Task brief ▸
Among the entries below, find all lines that include "strain" and copy them.

┄┄┄┄┄┄┄┄┄┄

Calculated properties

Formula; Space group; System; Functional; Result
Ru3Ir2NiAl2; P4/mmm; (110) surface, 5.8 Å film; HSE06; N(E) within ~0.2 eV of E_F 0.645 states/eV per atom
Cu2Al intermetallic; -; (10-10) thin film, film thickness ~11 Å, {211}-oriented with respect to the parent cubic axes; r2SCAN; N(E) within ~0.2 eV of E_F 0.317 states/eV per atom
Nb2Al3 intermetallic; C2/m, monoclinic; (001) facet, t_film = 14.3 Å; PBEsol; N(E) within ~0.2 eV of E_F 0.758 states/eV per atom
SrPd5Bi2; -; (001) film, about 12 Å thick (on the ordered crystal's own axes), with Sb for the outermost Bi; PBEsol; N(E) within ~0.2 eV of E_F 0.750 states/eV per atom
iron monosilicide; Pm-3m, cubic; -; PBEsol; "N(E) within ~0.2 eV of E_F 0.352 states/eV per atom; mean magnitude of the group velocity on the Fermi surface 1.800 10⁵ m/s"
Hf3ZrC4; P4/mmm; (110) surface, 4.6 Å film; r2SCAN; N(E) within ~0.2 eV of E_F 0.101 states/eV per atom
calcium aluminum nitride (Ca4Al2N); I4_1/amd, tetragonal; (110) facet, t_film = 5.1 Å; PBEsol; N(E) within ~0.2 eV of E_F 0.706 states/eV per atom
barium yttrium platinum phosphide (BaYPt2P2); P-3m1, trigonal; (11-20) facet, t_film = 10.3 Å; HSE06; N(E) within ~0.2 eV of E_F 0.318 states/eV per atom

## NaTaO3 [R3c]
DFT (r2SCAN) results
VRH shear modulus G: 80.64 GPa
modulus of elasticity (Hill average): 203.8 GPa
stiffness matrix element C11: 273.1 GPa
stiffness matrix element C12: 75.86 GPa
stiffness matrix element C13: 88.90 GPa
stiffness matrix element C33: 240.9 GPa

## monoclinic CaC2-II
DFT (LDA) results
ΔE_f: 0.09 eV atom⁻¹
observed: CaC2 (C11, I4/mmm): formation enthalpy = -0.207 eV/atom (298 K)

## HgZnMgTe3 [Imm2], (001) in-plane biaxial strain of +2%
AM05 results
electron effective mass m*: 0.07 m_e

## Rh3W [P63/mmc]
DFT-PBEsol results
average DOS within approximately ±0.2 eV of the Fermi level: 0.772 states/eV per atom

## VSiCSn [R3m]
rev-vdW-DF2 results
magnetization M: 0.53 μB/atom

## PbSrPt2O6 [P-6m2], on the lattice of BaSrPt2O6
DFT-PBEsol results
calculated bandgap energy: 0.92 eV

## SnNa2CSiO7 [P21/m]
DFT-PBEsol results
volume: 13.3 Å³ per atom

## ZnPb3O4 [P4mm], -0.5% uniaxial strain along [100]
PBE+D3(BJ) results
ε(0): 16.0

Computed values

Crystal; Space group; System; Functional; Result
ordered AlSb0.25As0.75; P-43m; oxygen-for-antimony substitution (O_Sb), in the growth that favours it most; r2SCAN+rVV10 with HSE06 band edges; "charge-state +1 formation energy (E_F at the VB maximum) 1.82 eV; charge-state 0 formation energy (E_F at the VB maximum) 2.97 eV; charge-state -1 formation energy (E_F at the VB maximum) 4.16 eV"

┄┄┄┄┄┄┄┄┄┄

Task solution ▸
## HgZnMgTe3 [Imm2], (001) in-plane biaxial strain of +2%
## ZnPb3O4 [P4mm], -0.5% uniaxial strain along [100]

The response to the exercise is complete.